# Instructions to follow
The lines to copy are those holding the string "lithium" in the entries below.
[Dataset records Boundary: Start]
Approximate values from a learned model for known or invented materials (not simulated directly).

ML-r2SCAN+rVV10 run on KYTeSe (I-4m2) finished: estimated smallest valence-to-conduction band separation at the same k-point = 2.10 eV
ML-DFT-HSE06 run on SrPdSc2O6 (P63/mcm) finished: estimated smallest valence-to-conduction band separation at the same k-point = 3.71 eV
ML-r2SCAN+rVV10 run on GeH2Cl2 (C2/m) finished: estimated smallest valence-to-conduction band separation at the same k-point = 3.81 eV
ML-r2SCAN+U+rVV10 run on K₂LiCrBr₆ (potassium lithium chromium bromide) (P-3m1) finished: estimated smallest valence-to-conduction band separation at the same k-point = 2.19 eV
ML-r2SCAN+rVV10 run on Sn₂PbSeN₄O₁₂ (Pmn2₁) finished: estimated smallest valence-to-conduction band separation at the same k-point = 3.15 eV
ML-r2SCAN+rVV10 run on C10H14BrN3O2 (Cc) finished: estimated smallest valence-to-conduction band separation at the same k-point = 2.75 eV
ML-DFT-HSE06 run on TlNbO3 (P4mm) finished: estimated smallest valence-to-conduction band separation at the same k-point = 3.53 eV
ML-DFT-HSE06 run on HoLiS₂ (holmium lithium sulfide) (P2₁2₁2₁) (remark: 4f levels left out) finished: estimated smallest valence-to-conduction band separation at the same k-point = 3.25 eV
ML-DFT-r2SCAN run on Co2SeON2 (P63mc) finished: estimated smallest valence-to-conduction band separation at the same k-point = 0.65 eV
ML-r2SCAN+rVV10 run on C3H3O3F4 (C2/c) finished: estimated smallest valence-to-conduction band separation at the same k-point = 5.30 eV
ML-DFT-r2SCAN run on Br₂SbN (R-3m) finished: estimated smallest valence-to-conduction band separation at the same k-point = 1.93 eV
ML-DFT-r2SCAN run on Hf₃BN₅ (R-3c) finished: estimated smallest valence-to-conduction band separation at the same k-point = 1.80 eV
ML-r2SCAN+rVV10 run on Cu₃Zn(OH)₆Br₂ (P-3m1) finished: estimated smallest valence-to-conduction band separation at the same k-point = 1.24 eV
ML-DFT-r2SCAN run on TiRuO₄ (titanium ruthenium oxide) (I4₁md) finished: estimated smallest valence-to-conduction band separation at the same k-point = 0.40 eV
ML-DFT-r2SCAN run on NaP₇ (sodium phosphide) (I4₁/acd) finished: estimated smallest valence-to-conduction band separation at the same k-point = 2.06 eV
ML-DFT-r2SCAN run on Al₆AgTe₃P₂At₃ (Pm) finished: estimated smallest valence-to-conduction band separation at the same k-point = 1.30 eV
[Dataset records Boundary: End]
# Solved problem
ML-r2SCAN+U+rVV10 run on K₂LiCrBr₆ (potassium lithium chromium bromide) (P-3m1) finished: estimated smallest valence-to-conduction band separation at the same k-point = 2.19 eV
ML-DFT-HSE06 run on HoLiS₂ (holmium lithium sulfide) (P2₁2₁2₁) (remark: 4f levels left out) finished: estimated smallest valence-to-conduction band separation at the same k-point = 3.25 eV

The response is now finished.